### WORK TASK:
Reproduce, character for character, the entries from their opening line through the line with "modulus 98 GPa".

***** EXCERPTED RECORDS *****

compound	space group	system	functional	remark	result
tetragonal Zr3Cu4Ge6	I4/mmm	iron at an interstitial site (Fe_i)	DFT (r2SCAN)	-	binding energy of one added Fe atom -0.26 eV; volume that one added Fe atom takes up 9.0 Å³; change of the cell's net moment with one Fe atom added 1.18 μB
rhombohedral La2Rh3Ge	R-3m	-	DFT (r2SCAN)	-	shear modulus 36 GPa; Young's modulus 98 GPa
Rh3B	Cmcm	(100) surface, slab: large	DFT (r2SCAN)	-	adsorption energy of CO by r2SCAN -2.14 eV
tetragonal InAsS4	I-4	-	HSE06+D3	-	theoretical least direct gap 3.38 eV; theoretical band gap with spin-orbit coupling 2.96 eV; density 3.63 g/cm³; energy above competing phases 83 meV/atom
Sc3Sn	P63/mmc	-	DFT (r2SCAN)	-	formation energy -0.51 eV per atom
cubic Gd3MgO	Pm-3m	-	r2SCAN+rVV10	-	shear modulus 42 GPa; Young's modulus 105 GPa
orthorhombic lanthanum monogermanide	Cmcm	(010) slab	DFT (r2SCAN)	-	surface energy 0.93 J/m²
orthorhombic MgSn2O3	Pnma	-	hybrid DFT (HSE06)	-	theoretical band gap 1.62 eV
TlSmW2O8	C2/c	-	hybrid DFT (HSE06)	4f levels left out	theoretical band gap 4.61 eV
HgC3NH10I3	P21/c	neutral I vacancy	r2SCAN+rVV10	-	change of the net moment by a vacancy 1 μB
MgGa2O4	P4122	neutral O vacancy, O-rich	DFT (r2SCAN)	-	formation energy 5.49 eV
tetragonal ordered Hg0.5Cd0.5Te	P-4m2	carbon at an interstitial site (C_i)	r2SCAN+rVV10	-	binding energy of one added C atom -4.99 eV; volume that one added C atom takes up -19.5 Å³; change of the cell's net moment with one C atom added 0.00 μB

*****

### WRITTEN REPLY:
compound	space group	system	functional	remark	result
tetragonal Zr3Cu4Ge6	I4/mmm	iron at an interstitial site (Fe_i)	DFT (r2SCAN)	-	binding energy of one added Fe atom -0.26 eV; volume that one added Fe atom takes up 9.0 Å³; change of the cell's net moment with one Fe atom added 1.18 μB
rhombohedral La2Rh3Ge	R-3m	-	DFT (r2SCAN)	-	shear modulus 36 GPa; Young's modulus 98 GPa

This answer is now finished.